[What to work on]: Below are entries. Copy exactly the lines running from the line that holds "(6.2 Å film)." to the line that holds "Task: estimate the r²SCAN+D4", with both ends included.

[Input material]:
----------
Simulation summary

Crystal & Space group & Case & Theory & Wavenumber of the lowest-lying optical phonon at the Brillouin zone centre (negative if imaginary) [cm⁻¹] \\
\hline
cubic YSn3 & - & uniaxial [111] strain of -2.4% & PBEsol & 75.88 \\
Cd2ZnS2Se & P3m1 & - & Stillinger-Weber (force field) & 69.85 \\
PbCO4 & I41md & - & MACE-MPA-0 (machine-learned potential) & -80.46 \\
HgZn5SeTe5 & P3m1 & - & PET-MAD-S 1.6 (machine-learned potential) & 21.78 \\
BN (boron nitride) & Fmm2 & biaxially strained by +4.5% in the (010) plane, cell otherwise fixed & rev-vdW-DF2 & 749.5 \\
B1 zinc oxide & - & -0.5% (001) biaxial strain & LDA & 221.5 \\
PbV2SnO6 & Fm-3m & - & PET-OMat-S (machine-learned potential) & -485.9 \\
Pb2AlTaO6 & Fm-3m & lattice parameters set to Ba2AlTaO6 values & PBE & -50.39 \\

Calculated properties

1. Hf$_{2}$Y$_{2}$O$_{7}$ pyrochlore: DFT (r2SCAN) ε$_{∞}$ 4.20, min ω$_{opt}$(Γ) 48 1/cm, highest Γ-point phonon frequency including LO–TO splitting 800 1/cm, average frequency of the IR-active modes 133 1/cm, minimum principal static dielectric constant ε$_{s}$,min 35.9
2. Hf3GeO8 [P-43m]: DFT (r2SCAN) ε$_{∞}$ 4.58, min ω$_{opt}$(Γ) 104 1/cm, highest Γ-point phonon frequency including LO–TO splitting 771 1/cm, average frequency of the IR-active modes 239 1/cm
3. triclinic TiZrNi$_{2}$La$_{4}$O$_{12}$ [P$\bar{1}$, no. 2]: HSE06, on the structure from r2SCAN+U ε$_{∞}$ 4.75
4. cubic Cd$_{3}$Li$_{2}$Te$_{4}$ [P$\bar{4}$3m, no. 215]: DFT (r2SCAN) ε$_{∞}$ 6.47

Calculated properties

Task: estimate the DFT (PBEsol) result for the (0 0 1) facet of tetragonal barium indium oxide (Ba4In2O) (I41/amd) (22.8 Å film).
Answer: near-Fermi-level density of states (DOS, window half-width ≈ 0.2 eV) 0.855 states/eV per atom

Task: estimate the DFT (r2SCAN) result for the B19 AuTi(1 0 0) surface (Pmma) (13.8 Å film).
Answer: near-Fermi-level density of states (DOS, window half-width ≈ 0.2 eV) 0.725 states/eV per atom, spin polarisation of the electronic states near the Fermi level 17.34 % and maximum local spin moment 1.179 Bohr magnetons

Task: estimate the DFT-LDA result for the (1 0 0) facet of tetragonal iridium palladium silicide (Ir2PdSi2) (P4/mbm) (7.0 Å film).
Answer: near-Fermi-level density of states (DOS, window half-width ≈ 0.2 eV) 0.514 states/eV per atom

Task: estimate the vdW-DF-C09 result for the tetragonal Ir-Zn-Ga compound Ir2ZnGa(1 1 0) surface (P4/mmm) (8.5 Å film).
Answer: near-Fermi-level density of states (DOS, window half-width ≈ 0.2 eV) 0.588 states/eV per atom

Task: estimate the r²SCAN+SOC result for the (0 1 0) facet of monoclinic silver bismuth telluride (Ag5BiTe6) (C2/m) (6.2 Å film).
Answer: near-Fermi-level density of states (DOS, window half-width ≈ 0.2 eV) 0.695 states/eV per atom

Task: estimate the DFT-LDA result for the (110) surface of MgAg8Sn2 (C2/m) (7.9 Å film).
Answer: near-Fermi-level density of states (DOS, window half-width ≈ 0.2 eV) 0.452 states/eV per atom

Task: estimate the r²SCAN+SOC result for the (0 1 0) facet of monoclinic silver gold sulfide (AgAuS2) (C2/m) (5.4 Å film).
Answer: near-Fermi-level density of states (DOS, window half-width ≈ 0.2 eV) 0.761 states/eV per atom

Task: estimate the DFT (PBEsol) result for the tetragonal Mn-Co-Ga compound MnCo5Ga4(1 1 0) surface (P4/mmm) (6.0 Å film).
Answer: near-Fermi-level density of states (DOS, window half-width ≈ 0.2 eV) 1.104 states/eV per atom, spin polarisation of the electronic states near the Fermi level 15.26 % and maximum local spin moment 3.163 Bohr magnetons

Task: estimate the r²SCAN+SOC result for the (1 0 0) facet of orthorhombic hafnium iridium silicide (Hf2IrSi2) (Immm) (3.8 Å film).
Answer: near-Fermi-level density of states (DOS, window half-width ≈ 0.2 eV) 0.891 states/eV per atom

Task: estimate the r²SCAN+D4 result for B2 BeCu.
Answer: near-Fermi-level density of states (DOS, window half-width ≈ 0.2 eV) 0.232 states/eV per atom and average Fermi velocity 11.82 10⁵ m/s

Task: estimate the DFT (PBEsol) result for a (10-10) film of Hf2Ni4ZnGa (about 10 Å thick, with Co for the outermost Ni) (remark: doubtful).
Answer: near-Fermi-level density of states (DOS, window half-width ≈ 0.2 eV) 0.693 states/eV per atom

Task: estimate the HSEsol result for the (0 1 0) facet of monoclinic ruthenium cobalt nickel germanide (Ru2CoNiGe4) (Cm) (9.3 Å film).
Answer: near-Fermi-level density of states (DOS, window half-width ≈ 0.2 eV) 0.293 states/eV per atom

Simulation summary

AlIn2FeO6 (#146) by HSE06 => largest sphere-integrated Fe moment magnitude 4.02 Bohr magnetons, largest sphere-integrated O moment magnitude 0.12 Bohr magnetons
----------
[Expected answer]:
Task: estimate the r²SCAN+SOC result for the (0 1 0) facet of monoclinic silver bismuth telluride (Ag5BiTe6) (C2/m) (6.2 Å film).
Answer: near-Fermi-level density of states (DOS, window half-width ≈ 0.2 eV) 0.695 states/eV per atom

Task: estimate the DFT-LDA result for the (110) surface of MgAg8Sn2 (C2/m) (7.9 Å film).
Answer: near-Fermi-level density of states (DOS, window half-width ≈ 0.2 eV) 0.452 states/eV per atom

Task: estimate the r²SCAN+SOC result for the (0 1 0) facet of monoclinic silver gold sulfide (AgAuS2) (C2/m) (5.4 Å film).
Answer: near-Fermi-level density of states (DOS, window half-width ≈ 0.2 eV) 0.761 states/eV per atom

Task: estimate the DFT (PBEsol) result for the tetragonal Mn-Co-Ga compound MnCo5Ga4(1 1 0) surface (P4/mmm) (6.0 Å film).
Answer: near-Fermi-level density of states (DOS, window half-width ≈ 0.2 eV) 1.104 states/eV per atom, spin polarisation of the electronic states near the Fermi level 15.26 % and maximum local spin moment 3.163 Bohr magnetons

Task: estimate the r²SCAN+SOC result for the (1 0 0) facet of orthorhombic hafnium iridium silicide (Hf2IrSi2) (Immm) (3.8 Å film).
Answer: near-Fermi-level density of states (DOS, window half-width ≈ 0.2 eV) 0.891 states/eV per atom

Task: estimate the r²SCAN+D4 result for B2 BeCu.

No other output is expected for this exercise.